Task objective: For the listing below, print exactly the lines from the line with "frequencies) -68.90 cm^-1" to the line with "Answer: formation energy", both included, and nothing beyond them.

The data:
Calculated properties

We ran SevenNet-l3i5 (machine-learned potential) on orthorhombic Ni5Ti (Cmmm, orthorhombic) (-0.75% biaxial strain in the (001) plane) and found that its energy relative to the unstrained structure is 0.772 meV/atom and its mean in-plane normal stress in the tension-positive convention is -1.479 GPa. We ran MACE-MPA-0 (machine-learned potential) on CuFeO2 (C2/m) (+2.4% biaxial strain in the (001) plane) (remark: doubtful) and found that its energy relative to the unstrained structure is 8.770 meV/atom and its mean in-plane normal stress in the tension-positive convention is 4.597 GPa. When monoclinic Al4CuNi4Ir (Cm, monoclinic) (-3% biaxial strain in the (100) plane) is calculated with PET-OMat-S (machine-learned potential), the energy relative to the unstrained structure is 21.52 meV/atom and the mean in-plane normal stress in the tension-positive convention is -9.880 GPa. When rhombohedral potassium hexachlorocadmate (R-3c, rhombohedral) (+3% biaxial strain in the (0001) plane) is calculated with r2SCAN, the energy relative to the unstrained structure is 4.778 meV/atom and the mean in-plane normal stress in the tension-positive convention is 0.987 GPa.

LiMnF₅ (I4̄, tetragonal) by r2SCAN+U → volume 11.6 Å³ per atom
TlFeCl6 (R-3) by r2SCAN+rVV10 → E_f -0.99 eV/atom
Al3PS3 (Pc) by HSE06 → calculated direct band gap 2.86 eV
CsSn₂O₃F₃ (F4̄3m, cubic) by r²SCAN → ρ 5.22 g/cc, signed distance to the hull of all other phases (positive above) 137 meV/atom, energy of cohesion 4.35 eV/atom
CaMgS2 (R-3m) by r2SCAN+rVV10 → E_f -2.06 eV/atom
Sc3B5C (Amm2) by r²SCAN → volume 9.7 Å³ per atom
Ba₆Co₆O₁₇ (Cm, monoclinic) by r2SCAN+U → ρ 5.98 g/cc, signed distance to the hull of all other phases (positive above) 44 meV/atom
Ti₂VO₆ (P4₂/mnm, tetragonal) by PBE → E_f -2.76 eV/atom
--
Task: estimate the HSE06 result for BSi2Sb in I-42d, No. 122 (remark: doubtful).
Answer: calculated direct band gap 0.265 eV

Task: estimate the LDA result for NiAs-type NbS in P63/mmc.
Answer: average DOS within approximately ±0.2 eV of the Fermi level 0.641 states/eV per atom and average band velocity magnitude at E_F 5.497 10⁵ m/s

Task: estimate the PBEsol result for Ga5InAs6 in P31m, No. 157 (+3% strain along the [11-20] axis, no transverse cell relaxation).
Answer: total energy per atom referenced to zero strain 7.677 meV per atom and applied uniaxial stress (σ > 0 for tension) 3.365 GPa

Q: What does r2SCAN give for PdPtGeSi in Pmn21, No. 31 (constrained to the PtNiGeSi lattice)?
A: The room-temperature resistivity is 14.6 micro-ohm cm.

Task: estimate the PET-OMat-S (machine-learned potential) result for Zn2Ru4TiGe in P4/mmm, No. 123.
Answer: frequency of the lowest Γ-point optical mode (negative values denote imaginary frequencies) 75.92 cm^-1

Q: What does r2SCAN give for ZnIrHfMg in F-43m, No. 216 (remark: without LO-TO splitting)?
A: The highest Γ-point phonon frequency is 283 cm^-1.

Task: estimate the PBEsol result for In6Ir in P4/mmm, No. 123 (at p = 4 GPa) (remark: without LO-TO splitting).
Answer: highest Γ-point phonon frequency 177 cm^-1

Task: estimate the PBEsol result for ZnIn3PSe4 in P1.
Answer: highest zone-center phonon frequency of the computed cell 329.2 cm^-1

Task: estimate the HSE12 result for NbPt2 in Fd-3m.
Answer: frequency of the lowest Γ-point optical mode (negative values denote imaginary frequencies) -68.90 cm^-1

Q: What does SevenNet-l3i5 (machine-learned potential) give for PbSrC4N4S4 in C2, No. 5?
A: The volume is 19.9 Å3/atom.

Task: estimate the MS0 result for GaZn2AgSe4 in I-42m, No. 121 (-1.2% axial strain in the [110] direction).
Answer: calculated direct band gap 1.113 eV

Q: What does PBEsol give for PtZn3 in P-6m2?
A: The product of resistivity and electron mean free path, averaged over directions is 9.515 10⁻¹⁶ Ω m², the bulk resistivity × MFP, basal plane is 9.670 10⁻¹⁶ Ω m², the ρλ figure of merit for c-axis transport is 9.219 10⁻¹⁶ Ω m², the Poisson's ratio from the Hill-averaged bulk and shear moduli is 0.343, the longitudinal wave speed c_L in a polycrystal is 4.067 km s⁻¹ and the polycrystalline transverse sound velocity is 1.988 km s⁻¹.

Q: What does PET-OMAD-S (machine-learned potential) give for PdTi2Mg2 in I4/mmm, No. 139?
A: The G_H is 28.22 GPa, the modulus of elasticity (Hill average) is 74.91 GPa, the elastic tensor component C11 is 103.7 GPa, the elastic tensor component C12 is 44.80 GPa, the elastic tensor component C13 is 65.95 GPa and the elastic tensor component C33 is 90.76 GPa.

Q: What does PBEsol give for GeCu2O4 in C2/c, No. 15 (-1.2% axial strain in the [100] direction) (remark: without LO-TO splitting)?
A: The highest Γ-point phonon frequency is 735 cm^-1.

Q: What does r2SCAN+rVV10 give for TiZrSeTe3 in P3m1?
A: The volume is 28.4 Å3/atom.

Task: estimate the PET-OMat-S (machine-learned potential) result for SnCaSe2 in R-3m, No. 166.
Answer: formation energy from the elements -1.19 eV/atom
==
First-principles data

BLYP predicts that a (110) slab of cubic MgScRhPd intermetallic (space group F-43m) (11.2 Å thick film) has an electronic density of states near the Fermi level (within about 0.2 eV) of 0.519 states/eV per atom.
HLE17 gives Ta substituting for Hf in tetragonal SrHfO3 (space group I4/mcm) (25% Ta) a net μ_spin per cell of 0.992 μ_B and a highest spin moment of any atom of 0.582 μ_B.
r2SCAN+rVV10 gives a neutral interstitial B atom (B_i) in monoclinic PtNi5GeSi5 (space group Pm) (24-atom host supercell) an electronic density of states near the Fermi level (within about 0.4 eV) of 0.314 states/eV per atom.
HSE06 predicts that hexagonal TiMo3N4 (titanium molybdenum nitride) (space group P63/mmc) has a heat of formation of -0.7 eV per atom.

Result:
Answer: frequency of the lowest Γ-point optical mode (negative values denote imaginary frequencies) -68.90 cm^-1

Q: What does SevenNet-l3i5 (machine-learned potential) give for PbSrC4N4S4 in C2, No. 5?
A: The volume is 19.9 Å3/atom.

Task: estimate the MS0 result for GaZn2AgSe4 in I-42m, No. 121 (-1.2% axial strain in the [110] direction).
Answer: calculated direct band gap 1.113 eV

Q: What does PBEsol give for PtZn3 in P-6m2?
A: The product of resistivity and electron mean free path, averaged over directions is 9.515 10⁻¹⁶ Ω m², the bulk resistivity × MFP, basal plane is 9.670 10⁻¹⁶ Ω m², the ρλ figure of merit for c-axis transport is 9.219 10⁻¹⁶ Ω m², the Poisson's ratio from the Hill-averaged bulk and shear moduli is 0.343, the longitudinal wave speed c_L in a polycrystal is 4.067 km s⁻¹ and the polycrystalline transverse sound velocity is 1.988 km s⁻¹.

Q: What does PET-OMAD-S (machine-learned potential) give for PdTi2Mg2 in I4/mmm, No. 139?
A: The G_H is 28.22 GPa, the modulus of elasticity (Hill average) is 74.91 GPa, the elastic tensor component C11 is 103.7 GPa, the elastic tensor component C12 is 44.80 GPa, the elastic tensor component C13 is 65.95 GPa and the elastic tensor component C33 is 90.76 GPa.

Q: What does PBEsol give for GeCu2O4 in C2/c, No. 15 (-1.2% axial strain in the [100] direction) (remark: without LO-TO splitting)?
A: The highest Γ-point phonon frequency is 735 cm^-1.

Q: What does r2SCAN+rVV10 give for TiZrSeTe3 in P3m1?
A: The volume is 28.4 Å3/atom.

Task: estimate the PET-OMat-S (machine-learned potential) result for SnCaSe2 in R-3m, No. 166.
Answer: formation energy from the elements -1.19 eV/atom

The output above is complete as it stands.